_INSTRUCTIONS FOR THE TASK_
If a line in the data holds "When", copy that line out in full.

————————

We ran r²SCAN on AuGaO<sub>2</sub> (space group P6<sub>3</sub>/mmc) and found that its bulk elastic modulus is 179 GPa.

We ran r²SCAN on HfTi2Ni4As4 (space group Pm) and found that its bulk elastic modulus is 151 GPa.

When SrCaCoF<sub>7</sub> (space group Pnma) is calculated with r2SCAN+U, the bulk elastic modulus is 68 GPa.

When Ca<sub>2</sub>N<sub>2</sub>Se (space group P-1) is calculated with r²SCAN, the bulk elastic modulus is 59 GPa.

We ran r²SCAN on YBi<sub>3</sub>Ru<sub>4</sub>O<sub>14</sub> (space group R-3m) and found that its bulk elastic modulus is 192 GPa.

We ran r2SCAN+rVV10 on CuPdCl<sub>4</sub> (space group P-1) and found that its bulk elastic modulus is 20 GPa.

When ScAg<sub>3</sub>Al<sub>2</sub> (space group P6<sub>3</sub>/mmc) is calculated with r²SCAN, the bulk elastic modulus is 98 GPa.

When Mg<sub>4</sub>Pt<sub>5</sub>Cu (space group P4/mmm) is calculated with r²SCAN, the bulk elastic modulus is 149 GPa.

We ran r2SCAN+rVV10 on AgNbO(SeO<sub>3</sub>)<sub>2</sub> (space group Cmcm) and found that its bulk elastic modulus is 52 GPa.

We ran r²SCAN on CaPdIn<sub>6</sub> (space group P4/mmm) and found that its bulk elastic modulus is 55 GPa.

When CsZn2(BO3)Cl2 (space group R32) is calculated with r²SCAN, the bulk elastic modulus is 36 GPa.

When Y<sub>3</sub>Au<sub>4</sub> (space group R-3) is calculated with r²SCAN, the bulk elastic modulus is 96 GPa.

We ran r²SCAN on Ti4In3 (space group P6/mmm) and found that its bulk elastic modulus is 97 GPa.

We ran r²SCAN on Y<sub>4</sub>RuIr (space group C2/c) and found that its bulk elastic modulus is 67 GPa.

We ran r²SCAN on Ba1 O8 Ru1 V2 (space group C2/m) and found that its bulk elastic modulus is 56 GPa.

When Al1 Bi2 Hf3 Zr3 (space group P-62m) is calculated with r²SCAN, the bulk elastic modulus is 108 GPa.

We ran r²SCAN on ScVB3 (space group Cmcm) and found that its bulk elastic modulus is 227 GPa.

We ran r2SCAN+rVV10 on TlLuTe<sub>2</sub> (space group R-3m) and found that its bulk elastic modulus is 38 GPa.

We ran r²SCAN on La<sub>2</sub>MnPd<sub>4</sub>As<sub>3</sub> (space group P-4m2) and found that its bulk elastic modulus is 109 GPa.

We ran r²SCAN on Zr<sub>3</sub>InN (space group C2/m) and found that its bulk elastic modulus is 128 GPa.

When Ca2Au3Ga (space group Cm) is calculated with r²SCAN, the bulk elastic modulus is 72 GPa.

When Ti<sub>2</sub>Pd<sub>3</sub>Zn (space group P4mm) is calculated with r²SCAN, the bulk elastic modulus is 166 GPa.

We ran r²SCAN on HfZrS<sub>3</sub> (space group C2/m) and found that its bulk elastic modulus is 87 GPa.

We ran r²SCAN on BiZrGe<sub>2</sub>O<sub>8</sub> (space group I-4m2) and found that its bulk elastic modulus is 176 GPa.

We ran r2SCAN+rVV10 on SrCr<sub>4</sub>Se<sub>8</sub> (space group R-3m) and found that its bulk elastic modulus is 39 GPa.

We ran r²SCAN on Zr6NiBi2 (space group P-62m) and found that its bulk elastic modulus is 112 GPa.

When PtIn<sub>6</sub>Ge<sub>2</sub>O<sub>9</sub> (space group Fm-3m) is calculated with r²SCAN, the bulk elastic modulus is 140 GPa.

We ran r2SCAN+rVV10 on CsYbS<sub>2</sub> (space group P6<sub>3</sub>/mmc) and found that its bulk elastic modulus is 45 GPa.

When Ni<sub>3</sub>IrSb<sub>8</sub> (space group P2/m) is calculated with r²SCAN, the bulk elastic modulus is 102 GPa.

When TiTaMnCo (space group P4mm) is calculated with r²SCAN, the bulk elastic modulus is 204 GPa.

We ran r²SCAN on Ti4TaC4 (space group I4/m) and found that its bulk elastic modulus is 227 GPa.

We ran r²SCAN on Cu<sub>4</sub>Au<sub>4</sub>Al<sub>3</sub> (space group I4/mmm) and found that its bulk elastic modulus is 150 GPa.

Formula; Case; Theory; Remark; Smallest pseudocubic lattice constant [Å]; Intermediate pseudocubic lattice constant [Å]; Longest pseudocubic axis [Å]
Sc,Ta:HfO2, orthorhombic Pbcn, 6.25% Sc + 6.25% Ta on cation sites; stress-free, one quasi-random Hf28Sc2Ta2O64 cell; r²SCAN+rVV10; not checked against measurements; 4.885; 5.196; 5.710
antipolar orthorhombic (Pbca) Hf0.5Zr0.5O2 doped with 6.25 cat.% Al, charge-compensated by oxygen vacancies on 1.56% of the O sites; clamped to the polar phase's (001) plane at -2% biaxial strain, in its own lowest orientation, one quasi-random Hf15Zr15Al2O63 cell; DFT (r2SCAN); not checked against measurements; 4.929; 5.155; 5.230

————————

_TASK OUTPUT_
When SrCaCoF<sub>7</sub> (space group Pnma) is calculated with r2SCAN+U, the bulk elastic modulus is 68 GPa.
When Ca<sub>2</sub>N<sub>2</sub>Se (space group P-1) is calculated with r²SCAN, the bulk elastic modulus is 59 GPa.
When ScAg<sub>3</sub>Al<sub>2</sub> (space group P6<sub>3</sub>/mmc) is calculated with r²SCAN, the bulk elastic modulus is 98 GPa.
When Mg<sub>4</sub>Pt<sub>5</sub>Cu (space group P4/mmm) is calculated with r²SCAN, the bulk elastic modulus is 149 GPa.
When CsZn2(BO3)Cl2 (space group R32) is calculated with r²SCAN, the bulk elastic modulus is 36 GPa.
When Y<sub>3</sub>Au<sub>4</sub> (space group R-3) is calculated with r²SCAN, the bulk elastic modulus is 96 GPa.
When Al1 Bi2 Hf3 Zr3 (space group P-62m) is calculated with r²SCAN, the bulk elastic modulus is 108 GPa.
When Ca2Au3Ga (space group Cm) is calculated with r²SCAN, the bulk elastic modulus is 72 GPa.
When Ti<sub>2</sub>Pd<sub>3</sub>Zn (space group P4mm) is calculated with r²SCAN, the bulk elastic modulus is 166 GPa.
When PtIn<sub>6</sub>Ge<sub>2</sub>O<sub>9</sub> (space group Fm-3m) is calculated with r²SCAN, the bulk elastic modulus is 140 GPa.
When Ni<sub>3</sub>IrSb<sub>8</sub> (space group P2/m) is calculated with r²SCAN, the bulk elastic modulus is 102 GPa.
When TiTaMnCo (space group P4mm) is calculated with r²SCAN, the bulk elastic modulus is 204 GPa.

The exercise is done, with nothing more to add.